Copy out each line below exactly as written.
*** Material for this exercise ***
crystal & space group & method & mean interband ε″ (800–2500 nm) \\
\hline
Mg$_{5}$Al$_{4}$ & C2/m, No. 12 & ML-r²SCAN & 67.6 \\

1. Y4Si2O7S3 (I41/amd): ML-r²SCAN conduction-band effective mass parallel to the ab plane 1.74 m₀
2. CsTl2Tb3F12 (R-3m): ML-r²SCAN conduction-band effective mass parallel to the ab plane 1.52 m₀
3. tetragonal Ce1 Na1 O2 (I41/amd, no. 141): ML-r2SCAN+U conduction-band effective mass parallel to the ab plane 0.53 m₀
4. rhombohedral As2 Cs2 Hg1 Rb2 (R-3m, no. 166): ML-r2SCAN+rVV10 conduction-band effective mass parallel to the ab plane 0.33 m₀
5. SrCuMg14O16 (P4/mmm): ML-r²SCAN conduction-band effective mass parallel to the ab plane 6.0 m₀
6. trigonal zinc pertechnetate (P-3m1, no. 164): ML-r2SCAN+U+rVV10 conduction-band effective mass parallel to the ab plane 4.1 m₀
7. tetragonal F7 Ra1 Si2 Te1 (I4/mmm, no. 139): ML-r2SCAN+U conduction-band effective mass parallel to the ab plane 1.52 m₀
8. trigonal Mn1 O3 Os1 (P-31m, no. 162): ML-r²SCAN conduction-band effective mass parallel to the ab plane 2.30 m₀
9. tetragonal tetrapotassium decachloro-μ-oxodiruthenate (I4/mmm, no. 139): ML-r2SCAN+rVV10 conduction-band effective mass parallel to the ab plane 21.2 m₀
10. hexagonal Ba2 Cr1 Nb1 O6 (P63/mmc, no. 194): ML-r2SCAN+U conduction-band effective mass parallel to the ab plane 1.28 m₀
11. RbLi2Mg2F7 (I4/mmm): ML-r²SCAN conduction-band effective mass parallel to the ab plane 0.58 m₀
12. trigonal B2 La1 O6 Rb3 (P-3m1, no. 164): ML-r²SCAN conduction-band effective mass parallel to the ab plane 0.61 m₀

Estimates, from a fitted model

The ML-estimated fundamental band gap exhibited by Ga0.37In1.63Se3 is 2.2 eV. The ML-estimated fundamental band gap exhibited by Ba4Al4SnSe12 is 2.1 eV. The ML-estimated fundamental band gap exhibited by ZnS0.53Se0.47 is 3.0 eV. The ML-estimated fundamental band gap exhibited by Rb3La0.99Eu0.01P2O8 is 6.8 eV.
# Estimates from a network trained on simulations for real and hypothetical materials (not first-principles results)

When an As vacancy (V_As) in Mg3Si7As3P3 (C2, no. 5) is calculated with ML-HSE (remark: further charges may be stable), the transition level above valence band (0/-1) is 1.0 eV. We ran ML-HSE on Be2TeO (Cm, no. 8) and found that its electronic permittivity is 5.4. When Cs2TlIrCl6 (Fm-3m) (at 300 K) is calculated with ML-r²SCAN+rVV10, the isotopically pure lattice thermal conductivity is 0.5 W/(m K). We ran ML-r²SCAN+rVV10 on WBr2Cl2O (I4) (at 300 K) and found that its isotopically pure lattice thermal conductivity is 1.9 W/(m K). When RuReSiO8 (C2221, no. 20) is calculated with ML-r²SCAN, the shear modulus is 33 GPa. We ran ML-r²SCAN on amorphous Sr44Sb32Y24 oxynitride with 17% N (remark: a learned potential made the glass) and found that its formation energy is -2.5 eV/atom. We ran ML-HSE on SrPtNaSb2 (I4mm, no. 107) and found that its predicted band gap is 0.0 eV. We ran ML-r²SCAN on LaMn2FeGe4 (P63mc, no. 186) and found that its resistivity at 300 K is 100 μΩ cm. When sodium in aluminum at 850 K is calculated with ML-r²SCAN, the free energy of segregation to grain boundaries is -0.8 eV. We ran ML-HSE06+SOC on the junction between AlSb and Al0.625Ga0.375As0.125Sb0.875 (substrate: InP(110)) (remark: this method failed a lab check) and found that its hole barrier from the first layer into the second is -0.1 eV. When Th9O10Te8 (I4/mmm) is calculated with ML-r²SCAN+rVV10, the bulk modulus is 79 GPa. When CaFeNiAs2 (I-4m2, no. 119) is calculated with ML-r²SCAN, the plasma frequency is 2.3 eV. We ran ML-PBEsol+SOC on GaSb2 (R-3m, no. 166) and found that its resistivity at 300 K is 38 μΩ cm. When a substitutional O impurity at the P site (O_P) in Sr3Si8P14 (P21/c, no. 14) (at the allowed chemical potentials that minimize its formation energy) is calculated with ML-r²SCAN with HSE06 band edges (remark: further charges may be stable), the formation energy with Fermi level in mid gap is 1.8 eV. When a dilute Mn dopant in Bi (R-3m, no. 166) is calculated with ML-r²SCAN+rVV10, the heat of solution from its element is 1.0 eV. When interstitial Ag in AgGaS2 (I-42d) is calculated with ML-r²SCAN with HSE06 band edges (remark: further charges may be stable), the transition level above valence band (+1/0) is 2.2 eV. We ran ML-r²SCAN+rVV10 with HSE06 band edges on 1L-InSe in contact with Bi (0001) (remark: this method failed a lab check) and found that its electron barrier is 0.3 eV. When ferroelectric orthorhombic ZrO2 (100) contacted by hexagonal Ho (10-11) is calculated with ML-r²SCAN+rVV10 with HSE06 band edges (remark: this method failed a lab check; 4f levels left out), the electron barrier is 0.9 eV. We ran ML-r²SCAN+rVV10 on melt-quenched amorphous SiGeON (34.7 at.% Si, 1.1 at.% Ge, 49.4 at.% O and 14.8 at.% N) (remark: a learned potential made the glass) and found that its formation energy is -2.4 eV/atom. When P3B4Br5 (P1) is calculated with ML-r²SCAN+rVV10, the bulk modulus is 16 GPa. We ran ML-r²SCAN+rVV10 on CrGa4RhSe6 (C2/m) and found that its formation energy is -0.6 eV per atom. When the junction between Al0.8125Ga0.1875P and In0.0625Al0.8125Ga0.125As0.1875P0.8125 (substrate: Si0.25Ge0.75(001)) is calculated with ML-HSE06+SOC (remark: this method failed a lab check), the hole barrier from the first layer into the second is -0.1 eV. When ordered Sb3Te4.5Se1.5As (Pm, no. 6) is calculated with ML-r²SCAN, the electronic permittivity is 25. When Pr on Ca's site in CaGa2O4 (Pna21) is calculated with ML-r²SCAN with HSE06 band edges (remark: further charges may be stable; 4f levels left out), the transition level above valence band (+1/0) is 4.8 eV.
*** End of Material for this exercise ***
*Output for this exercise:*
crystal & space group & method & mean interband ε″ (800–2500 nm) \\
\hline
Mg$_{5}$Al$_{4}$ & C2/m, No. 12 & ML-r²SCAN & 67.6 \\

1. Y4Si2O7S3 (I41/amd): ML-r²SCAN conduction-band effective mass parallel to the ab plane 1.74 m₀
2. CsTl2Tb3F12 (R-3m): ML-r²SCAN conduction-band effective mass parallel to the ab plane 1.52 m₀
3. tetragonal Ce1 Na1 O2 (I41/amd, no. 141): ML-r2SCAN+U conduction-band effective mass parallel to the ab plane 0.53 m₀
4. rhombohedral As2 Cs2 Hg1 Rb2 (R-3m, no. 166): ML-r2SCAN+rVV10 conduction-band effective mass parallel to the ab plane 0.33 m₀
5. SrCuMg14O16 (P4/mmm): ML-r²SCAN conduction-band effective mass parallel to the ab plane 6.0 m₀
6. trigonal zinc pertechnetate (P-3m1, no. 164): ML-r2SCAN+U+rVV10 conduction-band effective mass parallel to the ab plane 4.1 m₀
7. tetragonal F7 Ra1 Si2 Te1 (I4/mmm, no. 139): ML-r2SCAN+U conduction-band effective mass parallel to the ab plane 1.52 m₀
8. trigonal Mn1 O3 Os1 (P-31m, no. 162): ML-r²SCAN conduction-band effective mass parallel to the ab plane 2.30 m₀
9. tetragonal tetrapotassium decachloro-μ-oxodiruthenate (I4/mmm, no. 139): ML-r2SCAN+rVV10 conduction-band effective mass parallel to the ab plane 21.2 m₀
10. hexagonal Ba2 Cr1 Nb1 O6 (P63/mmc, no. 194): ML-r2SCAN+U conduction-band effective mass parallel to the ab plane 1.28 m₀
11. RbLi2Mg2F7 (I4/mmm): ML-r²SCAN conduction-band effective mass parallel to the ab plane 0.58 m₀
12. trigonal B2 La1 O6 Rb3 (P-3m1, no. 164): ML-r²SCAN conduction-band effective mass parallel to the ab plane 0.61 m₀

Estimates, from a fitted model

The ML-estimated fundamental band gap exhibited by Ga0.37In1.63Se3 is 2.2 eV. The ML-estimated fundamental band gap exhibited by Ba4Al4SnSe12 is 2.1 eV. The ML-estimated fundamental band gap exhibited by ZnS0.53Se0.47 is 3.0 eV. The ML-estimated fundamental band gap exhibited by Rb3La0.99Eu0.01P2O8 is 6.8 eV.
# Estimates from a network trained on simulations for real and hypothetical materials (not first-principles results)

When an As vacancy (V_As) in Mg3Si7As3P3 (C2, no. 5) is calculated with ML-HSE (remark: further charges may be stable), the transition level above valence band (0/-1) is 1.0 eV. We ran ML-HSE on Be2TeO (Cm, no. 8) and found that its electronic permittivity is 5.4. When Cs2TlIrCl6 (Fm-3m) (at 300 K) is calculated with ML-r²SCAN+rVV10, the isotopically pure lattice thermal conductivity is 0.5 W/(m K). We ran ML-r²SCAN+rVV10 on WBr2Cl2O (I4) (at 300 K) and found that its isotopically pure lattice thermal conductivity is 1.9 W/(m K). When RuReSiO8 (C2221, no. 20) is calculated with ML-r²SCAN, the shear modulus is 33 GPa. We ran ML-r²SCAN on amorphous Sr44Sb32Y24 oxynitride with 17% N (remark: a learned potential made the glass) and found that its formation energy is -2.5 eV/atom. We ran ML-HSE on SrPtNaSb2 (I4mm, no. 107) and found that its predicted band gap is 0.0 eV. We ran ML-r²SCAN on LaMn2FeGe4 (P63mc, no. 186) and found that its resistivity at 300 K is 100 μΩ cm. When sodium in aluminum at 850 K is calculated with ML-r²SCAN, the free energy of segregation to grain boundaries is -0.8 eV. We ran ML-HSE06+SOC on the junction between AlSb and Al0.625Ga0.375As0.125Sb0.875 (substrate: InP(110)) (remark: this method failed a lab check) and found that its hole barrier from the first layer into the second is -0.1 eV. When Th9O10Te8 (I4/mmm) is calculated with ML-r²SCAN+rVV10, the bulk modulus is 79 GPa. When CaFeNiAs2 (I-4m2, no. 119) is calculated with ML-r²SCAN, the plasma frequency is 2.3 eV. We ran ML-PBEsol+SOC on GaSb2 (R-3m, no. 166) and found that its resistivity at 300 K is 38 μΩ cm. When a substitutional O impurity at the P site (O_P) in Sr3Si8P14 (P21/c, no. 14) (at the allowed chemical potentials that minimize its formation energy) is calculated with ML-r²SCAN with HSE06 band edges (remark: further charges may be stable), the formation energy with Fermi level in mid gap is 1.8 eV. When a dilute Mn dopant in Bi (R-3m, no. 166) is calculated with ML-r²SCAN+rVV10, the heat of solution from its element is 1.0 eV. When interstitial Ag in AgGaS2 (I-42d) is calculated with ML-r²SCAN with HSE06 band edges (remark: further charges may be stable), the transition level above valence band (+1/0) is 2.2 eV. We ran ML-r²SCAN+rVV10 with HSE06 band edges on 1L-InSe in contact with Bi (0001) (remark: this method failed a lab check) and found that its electron barrier is 0.3 eV. When ferroelectric orthorhombic ZrO2 (100) contacted by hexagonal Ho (10-11) is calculated with ML-r²SCAN+rVV10 with HSE06 band edges (remark: this method failed a lab check; 4f levels left out), the electron barrier is 0.9 eV. We ran ML-r²SCAN+rVV10 on melt-quenched amorphous SiGeON (34.7 at.% Si, 1.1 at.% Ge, 49.4 at.% O and 14.8 at.% N) (remark: a learned potential made the glass) and found that its formation energy is -2.4 eV/atom. When P3B4Br5 (P1) is calculated with ML-r²SCAN+rVV10, the bulk modulus is 16 GPa. We ran ML-r²SCAN+rVV10 on CrGa4RhSe6 (C2/m) and found that its formation energy is -0.6 eV per atom. When the junction between Al0.8125Ga0.1875P and In0.0625Al0.8125Ga0.125As0.1875P0.8125 (substrate: Si0.25Ge0.75(001)) is calculated with ML-HSE06+SOC (remark: this method failed a lab check), the hole barrier from the first layer into the second is -0.1 eV. When ordered Sb3Te4.5Se1.5As (Pm, no. 6) is calculated with ML-r²SCAN, the electronic permittivity is 25. When Pr on Ca's site in CaGa2O4 (Pna21) is calculated with ML-r²SCAN with HSE06 band edges (remark: further charges may be stable; 4f levels left out), the transition level above valence band (+1/0) is 4.8 eV.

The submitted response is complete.